▶ Task goal:
Every line below between the line holding "Q: What does ML-DFT (r2SCAN) give for Au₃In₄" and the line holding "Q: What does ML-DFT (r2SCAN) give for Sr₁₄Cu₈Pt₇Au₄", inclusive, should be repeated exactly, and all other lines omitted.

(Dataset entries)

________________________________________

Learned estimates of DFT results for real and hypothetical materials:

| Formula | Theory | Intergranular segregation free energy [eV] |
|---|---|---|
| Ta in the Ru matrix (T = 600 K) | ML-r2SCAN meta-GGA | -0.26 |
| Te in the Al matrix (T = 500 K) | ML-r2SCAN meta-GGA | -1.09 |
| Tl in the Ta matrix (T = 400 K) | ML-r2SCAN meta-GGA | -0.56 |
| Sb in the Ir matrix (T = 650 K) | ML-r2SCAN meta-GGA | -1.04 |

Q: What does ML-DFT (r2SCAN) give for Tc₅Pt₃ (R3̄m)?
A: The elastic constant (C44) is 122 GPa.

Q: What does ML-DFT (r2SCAN) give for Y₄ZrZn₃ (Pmmm)?
A: The elastic constant (C44) is 44 GPa.

Q: What does ML-DFT (r2SCAN) give for Y₆InSi₂Te₁₄Au (P6₃)?
A: The elastic constant (C44) is 20 GPa.

Task: estimate the ML-DFT (r2SCAN) result for Ca2Ge6O11N2 (C2/m).
Answer: elastic constant (C44) 41 GPa

Q: What does ML-DFT (r2SCAN) give for Y₂Pd₄Pt₂B (P4/mmm)?
A: The elastic constant (C44) is 33 GPa.

Q: What does ML-DFT (r2SCAN) give for SiPdV₆ (P4/mmm)?
A: The elastic constant (C44) is 85 GPa.

Q: What does ML-DFT (r2SCAN) give for Zr₈NiCu₃ (P4/mmm)?
A: The elastic constant (C44) is 60 GPa.

Q: What does ML-DFT (r2SCAN) give for Ti4Ni5Zn (P4/mmm)?
A: The elastic constant (C44) is 65 GPa.

Task: estimate the ML-DFT (r2SCAN) result for Mg₈GeIn₂ (Immm).
Answer: elastic constant (C44) 21 GPa

Task: estimate the ML-DFT (r2SCAN) result for MgRhCuZn (Pmmm).
Answer: elastic constant (C44) 90 GPa

Task: estimate the ML-r2SCAN+rVV10 result for Ti4Al3 (I-43d).
Answer: elastic constant (C44) 76 GPa

Task: estimate the ML-DFT (r2SCAN) result for Sr5Sc4Zr4 (C2/m).
Answer: elastic constant (C44) 18 GPa

Q: What does ML-DFT (r2SCAN) give for TaNb5HgBi (Cmcm)?
A: The elastic constant (C44) is 24 GPa.

Task: estimate the ML-r2SCAN+rVV10 result for CaSn(Br2PO2)6 (R-3).
Answer: elastic constant (C44) 9 GPa

Task: estimate the ML-DFT (r2SCAN) result for Zr2IrCa8 (P4/mmm).
Answer: elastic constant (C44) 21 GPa

Q: What does ML-DFT (r2SCAN) give for YAlZrRh2 (I-4m2)?
A: The elastic constant (C44) is 10 GPa.

Task: estimate the ML-DFT (r2SCAN) result for YCo₂Al₂B (P4/mmm).
Answer: elastic constant (C44) 88 GPa

Task: estimate the ML-r2SCAN+U result for Ba₅Mn₃O₁₂F (P6₃/m).
Answer: elastic constant (C44) 28 GPa

Q: What does ML-DFT (r2SCAN) give for Gd₂BeSiO₆ (R3̄)?
A: The elastic constant (C44) is 104 GPa.

Task: estimate the ML-DFT (r2SCAN) result for layered perovskite Nd₂Ti₂O₇.
Answer: elastic constant (C44) 77 GPa

Task: estimate the ML-r2SCAN+rVV10 result for SrC (C2/m).
Answer: elastic constant (C44) 8 GPa

Task: estimate the ML-r2SCAN+rVV10 result for ordered Sr₀.₇₅Ca₀.₂₅S (P4/mmm).
Answer: elastic constant (C44) 26 GPa

Q: What does ML-r2SCAN+rVV10 give for Tl₅Te₂I (I4/mcm)?
A: The elastic constant (C44) is 14 GPa.

Q: What does ML-DFT (r2SCAN) give for Au₃GeAl₂ (P4/mmm)?
A: The elastic constant (C44) is 30 GPa.

Q: What does ML-DFT (r2SCAN) give for Y₂Pd₂In (P4/mbm)?
A: The elastic constant (C44) is 43 GPa.

Q: What does ML-DFT (r2SCAN) give for MgIrAu4 (F-43m)?
A: The elastic constant (C44) is 46 GPa.

Q: What does ML-DFT (r2SCAN) give for Cu₅Ni₄Ge (P4/m)?
A: The elastic constant (C44) is 102 GPa.

Q: What does ML-DFT (r2SCAN) give for Au₃In₄ (C2/m)?
A: The elastic constant (C44) is 25 GPa.

Q: What does ML-DFT (r2SCAN) give for AgSr₄Si₄N₈F (P4nc)?
A: The elastic constant (C44) is 74 GPa.

Q: What does ML-r2SCAN+rVV10 and r2SCAN give for Bi4Te5Se (Cm)?
A: The elastic constant (C44) is 20 GPa.

Q: What does ML-DFT (r2SCAN) give for Ho₃RuC₄ (P1̄)?
A: The elastic constant (C44) is 78 GPa.

Q: What does ML-DFT (r2SCAN) give for Sr₁₄Cu₈Pt₇Au₄ (C2/m)?
A: The elastic constant (C44) is 25 GPa.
# Output of a DFT surrogate for possibly hypothetical materials

| crystal | method | remark | ideal work of separation [J m⁻²] |
|---|---|---|---|
| Ca2Ge(001)/PtP2(100) interface | ML-r2SCAN+rVV10 | this method failed a lab check | 1.94 |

Values estimated by a neural network for real and hypothetical materials (not calculations)

Ga4O9Sb2 in No. 55, at 300 K by ML-r2SCAN => lattice thermal conductivity without isotope scattering 4.5 W/m·K
Ca3Se2Te in No. 9 by ML-r²SCAN+rVV10 => average LTC at 300 K excluding isotope scattering, from r2SCAN Boltzmann transport calculations 1.79 W/m·K
lithium tetrahydridoborate in No. 62, temperature: 300 by ML-r2SCAN => average LTC at 300 K excluding isotope scattering, from r2SCAN Boltzmann transport calculations 1.96 W/m·K
BaCo2(AsO4)2 in P-1, at 300 K by ML-r²SCAN+U => lattice thermal conductivity without isotope scattering 1.92 W/m·K
K6MnSe4 in No. 186 by ML-r²SCAN+rVV10 => average LTC at 300 K excluding isotope scattering, from r2SCAN Boltzmann transport calculations 0.97 W/m·K
AlGeMgNSr in No. 6, at 300 K by ML-r2SCAN => lattice thermal conductivity without isotope scattering 5.8 W/m·K
Sn3N4 in Fd-3m by ML-r2SCAN => average LTC at 300 K excluding isotope scattering, from r2SCAN Boltzmann transport calculations 49 W/m·K
TlBi2SbTe2I6 in C2, temperature: 300 by ML-r²SCAN+rVV10 => average LTC at 300 K excluding isotope scattering, from r2SCAN Boltzmann transport calculations 0.301 W/m·K
AlGa3N4 in No. 36 by ML-r2SCAN => average LTC at 300 K excluding isotope scattering, from r2SCAN Boltzmann transport calculations 144 W/m·K
CdIn8P16Si4Zn3 in No. 121 by ML-r²SCAN+rVV10 => average LTC at 300 K excluding isotope scattering, from r2SCAN Boltzmann transport calculations 16.4 W/m·K
Al2B4Ba7O18Sc in No. 6, at 300 K by ML-r²SCAN+U => lattice thermal conductivity without isotope scattering 1.38 W/m·K
WP2O6 in C2/m, at 300 K by ML-r²SCAN+U => lattice thermal conductivity without isotope scattering 6.5 W/m·K
magnesium selenide in No. 36, at 300 K by ML-r²SCAN+rVV10 => lattice thermal conductivity without isotope scattering 15.6 W/m·K
strontium bromide fluoride in No. 129 by ML-r2SCAN => average LTC at 300 K excluding isotope scattering, from r2SCAN Boltzmann transport calculations 2.58 W/m·K
dibarium silicate in No. 62, at 300 K by ML-r2SCAN => lattice thermal conductivity without isotope scattering 1.18 W/m·K
Sr4NiO6 in R-3c by ML-r2SCAN => average LTC at 300 K excluding isotope scattering, from r2SCAN Boltzmann transport calculations 4.5 W/m·K
Li2KTlF6 in Fm-3m, at 300 K by ML-r2SCAN => lattice thermal conductivity without isotope scattering 1.40 W/m·K
RbLi2InS3 in Pnma, at 300 K by ML-r2SCAN => lattice thermal conductivity without isotope scattering 0.94 W/m·K
Mg26ZnCo2HgS31 in P-1 by ML-r2SCAN => average LTC at 300 K excluding isotope scattering, from r2SCAN Boltzmann transport calculations 3.6 W/m·K
BaYO(BO3) in Pmma, at 300 K by ML-r2SCAN => lattice thermal conductivity without isotope scattering 2.55 W/m·K
Cs2O12Te4W in No. 15, at 300 K by ML-r2SCAN => lattice thermal conductivity without isotope scattering 0.84 W/m·K
As4FeMgO14V in No. 18, at 300 K by ML-r²SCAN+U => lattice thermal conductivity without isotope scattering 1.97 W/m·K
O6Rh2Sr3 in No. 167, at 300 K by ML-r²SCAN+U => lattice thermal conductivity without isotope scattering 4.9 W/m·K
C15H10ClNO4S in No. 2, at 300 K by ML-r2SCAN => lattice thermal conductivity without isotope scattering 1.48 W/m·K
Be3Ge3MgS15Se4V6 in No. 14, temperature: 300 by ML-r2SCAN => average LTC at 300 K excluding isotope scattering, from r2SCAN Boltzmann transport calculations 7.3 W/m·K
Cs5Ge2TeS6 in P-1 by ML-r²SCAN+rVV10 => average LTC at 300 K excluding isotope scattering, from r2SCAN Boltzmann transport calculations 0.33 W/m·K
AgCuHgSiTe4 in No. 82 by ML-r2SCAN => average LTC at 300 K excluding isotope scattering, from r2SCAN Boltzmann transport calculations 1.07 W/m·K
LaLiO4Ti in No. 33, at 300 K by ML-r2SCAN => lattice thermal conductivity without isotope scattering 3.5 W/m·K
Cs2Mg5Zr6B4N16 in C2/c, temperature: 300 by ML-r2SCAN => average LTC at 300 K excluding isotope scattering, from r2SCAN Boltzmann transport calculations 4.9 W/m·K
AcNa3S6Y2 in No. 12, at 300 K by ML-r2SCAN => lattice thermal conductivity without isotope scattering 2.31 W/m·K
Al5CaCuTe9 in No. 148 by ML-r²SCAN+rVV10 => average LTC at 300 K excluding isotope scattering, from r2SCAN Boltzmann transport calculations 0.81 W/m·K
NaZnSb in P63mc, at 300 K by ML-r2SCAN => lattice thermal conductivity without isotope scattering 1.91 W/m·K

1. rhombohedral ordered Cs0.75K0.25Br(02-21) surface (R-3m, no. 166): ML-r2SCAN+rVV10 ionisation energy 5.66 eV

Estimates from a network trained on simulations.

Calculations on Ba3Er7Si7Ge4B7O41 (P-1) with ML-r²SCAN yield an effective mass of electrons of 2.63 m₀.
With ML-r2SCAN+rVV10, we obtain for Mo2Ba3O9 (R-3c, no. 167) an effective mass of electrons of 5.1 m₀.
With ML-r²SCAN, we obtain for Sc3GdO6 (Ibca, no. 73) an effective mass of electrons of 1.26 m₀.
Calculations on SnCaGe2O7 (C2, no. 5) with ML-r²SCAN yield an effective mass of electrons of 0.36 m₀.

Estimates, from a fitted model

Each compound, then its ML-estimated high-frequency dielectric constant
ICl5: 4.07
BiAsTeS2: 19.1
Mn0.145Ti0.7Zr0.3Se2: 14.3
AsF3: 2.27
SrMo3O6: 6.7
S0.99O0.01: 4.64
Pb1.83Mg0.2Nb1.8O6.39: 5.7
Al0.91Ga0.09N: 4.22
K0.8Na0.2Cl: 2.26
BaGd2O4: 4.20
In0.15Sn0.85Te: 36.2
LaTlS2 [C2/c]: 6.6
cubic Mg0.98Fe0.02O [No. 225]: 2.97
Hg2MnTe3: 11.9
CsCrNb2O7: 4.23
RbP2S5: 4.18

ML-DFT-r2SCAN predicts that Cu2As2O7 (C2/m) has a formation energy of -1.09 eV per atom.

ML-r2SCAN+rVV10 gives silicon germanium oxynitride glass (Ge/(Si+Ge) = 0.25, N/(N+O) = 0.28) (remark: a learned potential made the glass) a formation energy per atom of -2.07 eV per atom.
Machine-learning estimates for possibly hypothetical materials (not first-principles results).

Q: What does ML-DFT (r2SCAN) give for LaCu2Si (space group Fm-3m)?
A: The sunlight absorbed by an opaque piece is 44 %.

Task: estimate the ML-DFT (r2SCAN) result for Ag2Ta2(As2O7)3 (space group P63/m).
Answer: electron mass (in the ab plane) 0.7 m_e

Q: What does ML-DFT (r2SCAN) give for orthorhombic ScSbO4 (space group Pnc2)?
A: The distance to the next valence band is 0.06 eV.

Q: What does ML-r2SCAN+U give for monoclinic magnesium dysprosium molybdenum oxide (Mg2DyMoO6) (space group P21/c)?
A: The transverse sound speed is 3.7 km/s.

Task: estimate the ML-DFT (r2SCAN) result for BaInCo4Os4Pt (space group F-43m).
Answer: bulk over shear modulus 2.6

Task: estimate the ML-DFT (r2SCAN) result for orthorhombic Ba2Cu2Pd intermetallic (space group Immm).
Answer: interband ε2 (1.5 eV) 16

Task: estimate the ML-DFT (r2SCAN) result for rhombohedral strontium calcium magnesium oxide (SrCa3MgO5) (space group R3m).
Answer: Young's modulus 186 GPa

Task: estimate the ML-r2SCAN+rVV10 shifted to the HSE06 gap result for Na4BaSi2Se6 (space group C2).
Answer: Abbe number 15

Task: estimate the ML-DFT (r2SCAN) result for cubic Dy2ScCo6Si5Sb2 (space group F-43m).
Answer: states at Fermi level 0.45 per eV per atom

Q: What does ML-r2SCAN+rVV10 give for Ba3As2S8 (space group P-3m1)?
A: The electron mass (in the ab plane) is 0.4 m_e.

Q: What does ML-DFT (r2SCAN) give for monoclinic calcium strontium gallium nitride (CaSr2Ga2N4) (space group Cm) (300 K)?
A: The frequency below which heat is carried (90%) is 174 cm-1.

Q: What does ML-DFT (r2SCAN) give for tetragonal gold palladium phosphide (AuPd7P2) (space group I4/mmm)?
A: The interband ε2 (5 eV) is 5.9.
# Surrogate-model predictions (not first-principles results)

ML-r²SCAN gives Sc4AsTe3 (space group Cmmm, #65) a product of electrical resistivity ρ and carrier mean free path λ of 22.6 ×10⁻¹⁶ Ω m².
ML-r²SCAN predicts that Sc3ZnGa3 (space group C2/m) has a product of electrical resistivity ρ and carrier mean free path λ of 26.2 ×10⁻¹⁶ Ω m².
ML-r²SCAN gives MnNb2Hf (space group Immm, #71) a product of electrical resistivity ρ and carrier mean free path λ of 9.4 ×10⁻¹⁶ Ω m².
ML-r²SCAN predicts that Mo2Nb6Ti (space group C2/m, #12) has a product of electrical resistivity ρ and carrier mean free path λ of 7.6 ×10⁻¹⁶ Ω m².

Estimates, from a fitted model

Columns: ML-estimated band gap [eV]; ML-estimated Vickers hardness [GPa]; ML-estimated total thermal conductivity [W/(m K)]; ML-estimated rigidity modulus [GPa]
Gd2InAg3Se2S4 is 1.80, 1.63, 0.54, 23.2
NaTb(PS3)2 is 2.71, 2.18, 1.02, 17.1
ordered MgSn0.5Ge0.5N2 is 2.94, 10.9, 16.9, 77
In1.82Sn0.18O3 is 3.71, 8.2, 5.6, 63
Cd3O2Te is 1.06, 1.73, 1.96, 18.0
Rb7Re3Cl19 is 2.16, 1.00, 0.81, 7.9
Ca2Ta7HO14 is 1.02, 13.0, 3.20, 87
NaBe2BO3I2 is 5.99, 3.82, 2.68, 19.2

According to ML-r2SCAN+rVV10 with HSE06 band edges, TiO2(100) [P42/mnm] covered by Si3Ge(110) [P-4m2] [diamond structure (100)] has a valence-band edge of Si3Ge above that of TiO2 of 2.73 eV.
ML estimates for possibly hypothetical materials (not first-principles results)

Formula; Symmetry; Functional; Static εr
Na2InGaS4; No. 217; ML-DFT-r2SCAN; 10.0
MnCu4GeS3O2; No. 19; ML-r²SCAN and HSE06; 10.6
MnLaCrSnO6; No. 7; ML-r²SCAN+U and HSE06; 19.8
CsBeVS3; No. 8; ML-DFT-r2SCAN; 10.2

Surrogate-model predictions for real and hypothetical materials (not simulated directly):

With ML-hybrid DFT (HSE06), we obtain for SiAs4S4 (space group I-4) a predicted energy band gap of 2.11 eV.

With ML-DFT (r2SCAN), we obtain for Ba2Li4HfSb2Te9 (space group P-3) a static dielectric constant of 33.6.

With ML-DFT (r2SCAN), we obtain for amorphous Mo41Pb35La24 oxide (remark: a learned potential made the glass) a zero-frequency dielectric constant of 18.5.

Calculations on MnCrFe2Ag2F12 (space group P1) with ML-r²SCAN+U yield an effective mass of holes of 19.2 mₑ.

Calculations on a CrTiAl2O8(110) slab (space group P2) with ML-BEEF-vdW, on RPBE's structures yield a ΔE_ads of S* (DFT, BEEF-vdW) of 0.51 eV.

With ML-DFT (r2SCAN), we obtain for CuCaF5 (space group C2/m) a predicted energy band gap of 1.57 eV.

With ML-r²SCAN+rVV10, we obtain for amorphous Ge15Sb47Te38 (remark: a learned potential made the glass) a Young's modulus of elasticity of 26.3 GPa.

Calculations on ScNb8Pd (space group R-3) with ML-DFT (r2SCAN) yield a Drude plasma frequency of 4.04 eV.

Calculations on NbIr3 on AlGaN2(000-1) with ML-DFT (r2SCAN) yield a γ_int of 2.17 J m⁻².

Calculations on Al migration by the interstitial mechanism in MnAl2 (space group Fm-3m) (path: the easiest) with ML-r²SCAN on a learned potential's paths yield a migration energy ΔEm of 0.66 eV.

With ML-DFT (r2SCAN), we obtain for TlYGeO4 (space group Pnma) a shear modulus of elasticity of 34.9 GPa.

With ML-r²SCAN+U, we obtain for Co and Pt on each other's sites in CoPtSnO6 (space group P42nm) (charge: 0) a formation energy of a close antisite pair of 0.23 eV.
Estimates, from a fitted model

Table. ML-estimated band gap [eV].
TiK2N2 (P-3m1, No. 164) | 2.05
Sn0.95Ge0.05Se | 0.85
LaBa2GaS5 | 3.20
ZnSr3SiO6 | 5.32
Bi2Sc3.84Yb0.16O9 | 3.12
Fe0.66Ga1.34O3 | 2.63
PtGa2Br8 | 2.50
Ni2Ag6Rh4S11 | 0.61
VCoSe4 | 0.44
Fe0.27Sb1.73O4 | 2.49
KScS2O6 | 5.55
Ag2Sn(AsS3)2 | 1.80
CaH8Br2O4 | 5.76
Rb2AlGaTe4 | 1.90
Sr2Hf0.96Zr0.04O4 | 5.44
Si0.97Sn0.03 | 1.01
In6Zn3S10I | 2.27
Sr0.02Ba1.98MnB6O12 (R-3, No. 148) | 4.41
Tl2Sn(BiO3)2 (P-3) | 2.39
MnTlAs3Se6 | 1.17
MgS4TiTl2 | 1.78
Ge0.0022Pb0.9978S (Fm-3m) | 0.39
Ga2Se9V4 | 0.47
La0.99Pr0.01I3 | 3.27
NiNa2Ge3S8 | 2.21
InAs0.91P0.09 | 0.45
InSbCdSe | 0.63
Mn0.08Ba1.92AgSi3 | 0.10
Cd0.2Ga0.85Sb0.8Te0.15 | 0.75
BaGdTe3Au | 1.28
Gd1.9Tb0.1Pb2O7 | 2.84
AlP0.94Sb0.06 | 2.16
Estimates from a network trained on simulations.

ML-r2SCAN + spin-orbit coupling predicts that C5H8Cl3MnNO (P21/c) has a r2SCAN gap with SOC of 2.49 eV. ML-r²SCAN gives Ir5Ni4Au (P4/mmm) a volume-normalized absorption cross section of a small nanosphere in water (700–1350 nm) of 2.07 μm²/μm³.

________________________________________

▶ Answer box:
Q: What does ML-DFT (r2SCAN) give for Au₃In₄ (C2/m)?
A: The elastic constant (C44) is 25 GPa.

Q: What does ML-DFT (r2SCAN) give for AgSr₄Si₄N₈F (P4nc)?
A: The elastic constant (C44) is 74 GPa.

Q: What does ML-r2SCAN+rVV10 and r2SCAN give for Bi4Te5Se (Cm)?
A: The elastic constant (C44) is 20 GPa.

Q: What does ML-DFT (r2SCAN) give for Ho₃RuC₄ (P1̄)?
A: The elastic constant (C44) is 78 GPa.

Q: What does ML-DFT (r2SCAN) give for Sr₁₄Cu₈Pt₇Au₄ (C2/m)?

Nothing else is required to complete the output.